Task objective – Go through the entries below from the first line and transcribe each one exactly, ending with the line that contains "HfTiO4 (P2/c), (001)".
───── Available data ─────
orthorhombic BaI2(0 0 1) surface (Pnma, No. 62), 5.3 Å thick film by DFT (PBEsol) => surface energy γ 0.09 J/m^2
4H-Ag(0001) surface (P63/mmc, No. 194), 11.7 Å thick film by MACE-MPA-0 (machine-learned potential) => surface energy γ 0.70 J/m^2 [measured: Ag (Fm-3m): mean surface energy = 1.1 J/m²]
Co (Fm-3m), (001) surface, 5.2 Å film by revPBE (remark: doubtful: it includes the strain energy of another functional's geometry) => surface energy γ 2.67 J/m^2 [measured: Co (Fm-3m): mean surface energy = 1.95 J/m² (solid-vapour, near melting point)]
trigonal As2 Mn2 Sr1(11-20) surface (P-3m1, No. 164), 7.9 Å thick film by SevenNet-0 (machine-learned potential) (remark: not the ground state) => surface energy γ 0.65 J/m^2
HfTiO4 (P2/c), (001) surface, 7.6 Å film by r2SCAN meta-GGA (remark: doubtful: it includes the strain energy of another functional's geometry) => surface energy γ 1.25 J/m^2
rock-salt TiN (Fm-3m), (001) surface, 6.3 Å film by r2SCAN meta-GGA => surface energy γ 1.47 J/m^2
rutile-type SiO2(1 0 0) surface, 12.7 Å thick film by DFT (PBEsol) (remark: doubtful: it includes the strain energy of another functional's geometry) => surface energy γ 1.29 J/m^2 [measured: SiO2 (phase not stated): mean surface energy = 0.287 J/m²]
trigonal As1 In3 P2(11-20) surface (P3m1, No. 156), 8.4 Å thick film by revTPSS (remark: doubtful: it includes the strain energy of another functional's geometry) => surface energy γ 0.52 J/m^2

When the (001) surface of MnFeB3 (Cmcm) (10.3 Å film) is calculated with HSE, the theoretical band gap is 0.0 eV.
We ran HSE on Po3TeY4 (Pm-3m) and found that its theoretical band gap is 0.0 eV.
When the (100) surface of BeCdSe2 (Pna21) (6.7 Å film) is calculated with HSE, the theoretical band gap is 3.0 eV.
We ran LDA on the (10-11) surface plane of Ag3Ga2 (R-3) (12.0 Å thin film) and found that its theoretical band gap is 0.0 eV.
We ran r²SCAN+rVV10 on the (110) surface plane of NiO4Ta (I4_1md) (11.6 Å thin film) and found that its theoretical band gap is 0.6 eV.
We ran HISS on the (001) surface plane of Ag2Pd (Pnma) (9.1 Å thin film) and found that its theoretical band gap is 0.0 eV.
We ran r²SCAN on MnS4V (P-1) and found that its theoretical band gap is 0.0 eV.
We ran SCAN0 on LiAgIn4Se6I2 (P1) and found that its theoretical band gap is 2.6 eV.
─────
Reply –
orthorhombic BaI2(0 0 1) surface (Pnma, No. 62), 5.3 Å thick film by DFT (PBEsol) => surface energy γ 0.09 J/m^2
4H-Ag(0001) surface (P63/mmc, No. 194), 11.7 Å thick film by MACE-MPA-0 (machine-learned potential) => surface energy γ 0.70 J/m^2 [measured: Ag (Fm-3m): mean surface energy = 1.1 J/m²]
Co (Fm-3m), (001) surface, 5.2 Å film by revPBE (remark: doubtful: it includes the strain energy of another functional's geometry) => surface energy γ 2.67 J/m^2 [measured: Co (Fm-3m): mean surface energy = 1.95 J/m² (solid-vapour, near melting point)]
trigonal As2 Mn2 Sr1(11-20) surface (P-3m1, No. 164), 7.9 Å thick film by SevenNet-0 (machine-learned potential) (remark: not the ground state) => surface energy γ 0.65 J/m^2
HfTiO4 (P2/c), (001) surface, 7.6 Å film by r2SCAN meta-GGA (remark: doubtful: it includes the strain energy of another functional's geometry) => surface energy γ 1.25 J/m^2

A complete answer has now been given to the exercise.